- [Assignment]: Only lines that contain the word "materials" belong in the answer; copy them from the records below.

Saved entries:
------------------------------------------------
Neural-network predictions for real and hypothetical materials

[ML-r2SCAN+rVV10 with HSE06 band edges] 1L-Bi2Te3/Pt3Sn(111) interface (remark: this method failed a lab check): n-type SBH = -0.49 eV
[ML-r2SCAN+rVV10 with HSE06 band edges] 1L-Bi2Se3/Pb(111) interface (remark: this method failed a lab check): n-type SBH = -0.84 eV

Rb6ZrB2Mo4O20 (space group P-1); ML-DFT-r2SCAN; effective mass of holes 33 m_0
P3121 BiPO4(0001) on Fd-3m Ge(100); ML-r2SCAN+rVV10 (remark: this method failed a lab check); work of separation per unit area 1.06 J/m^2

# Approximate values from a learned model for possibly hypothetical materials

Crystal  Method  Remark  Young modulus [GPa]
Se-Sb-Ge-Te glass (33 at.% Sb, 16 at.% Ge and 11 at.% Te, balance Se)  ML-r2SCAN+rVV10  a learned potential made the glass  22
SiB0.953C0.372 glass (2.067 g/cc)  ML-r2SCAN+rVV10  a learned potential made the glass  130
amorphous Si35B36N29 at 2.064 g/cm³  ML-r2SCAN+rVV10  a learned potential made the glass  122
aluminum phosphorus zirconium oxide glass (P/(Al+P+Zr) = 0.28, Zr/(Al+P+Zr) = 0.15)  ML-r2SCAN+rVV10  a learned potential made the glass  104
amorphous Ta81Ti9B10  ML-r2SCAN  a learned potential made the glass; the modulus is about 15% above a fully relaxed glass's  149
amorphous Si47Sc24Nb24P5 oxide  ML-r2SCAN+rVV10  a learned potential made the glass  71
Zr-P-Fe glass (12 at.% P and 7 at.% Fe, balance Zr)  ML-r2SCAN  a learned potential made the glass; the modulus is about 15% above a fully relaxed glass's  85
amorphous W62B38 oxide  ML-r2SCAN+rVV10  a learned potential made the glass  36
As-Te-Ge glass (30 at.% Te and 7 at.% Ge, balance As)  ML-r2SCAN+rVV10  a learned potential made the glass  24
Co-B-Si glass (27 at.% B and 2 at.% Si, balance Co)  ML-r2SCAN  a learned potential made the glass; the modulus is about 15% above a fully relaxed glass's  197
Se-Sb-Cu glass (33 at.% Sb and 6 at.% Cu, balance Se)  ML-r2SCAN+rVV10  a learned potential made the glass  21
amorphous Si77Sc23 oxynitride with 50% N  ML-r2SCAN+rVV10  a learned potential made the glass  149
------------------------------------------------
- [Task answer]:
Neural-network predictions for real and hypothetical materials
# Approximate values from a learned model for possibly hypothetical materials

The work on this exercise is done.